• _Problem details_
Output the listing below, keeping each line exactly as it stands.

[Opening Data section section]

Crystal & Space group & Functional & N(E) within ~0.2 eV of EF [states/eV per atom] \\
\hline
rhombohedral Mg2Sc2Pt3 & R-3m & r²SCAN+SOC & 0.488 \\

[Closing Data section section]

• _Answer to this exercise_
Crystal & Space group & Functional & N(E) within ~0.2 eV of EF [states/eV per atom] \\
\hline
rhombohedral Mg2Sc2Pt3 & R-3m & r²SCAN+SOC & 0.488 \\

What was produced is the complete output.